* ABOUT THIS TASK *
Write out the following listing in full, exactly as it reads.
===== INFORMATION SHOWN =====
Computed values

Task: estimate the DFT-HSE06 result for Cu₆MoO₈ [#200].
Answer: maximum spin magnetic moment on a single atom 1.413 μB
=====
* RESPONSE TO THE TASK *
Computed values

Task: estimate the DFT-HSE06 result for Cu₆MoO₈ [#200].
Answer: maximum spin magnetic moment on a single atom 1.413 μB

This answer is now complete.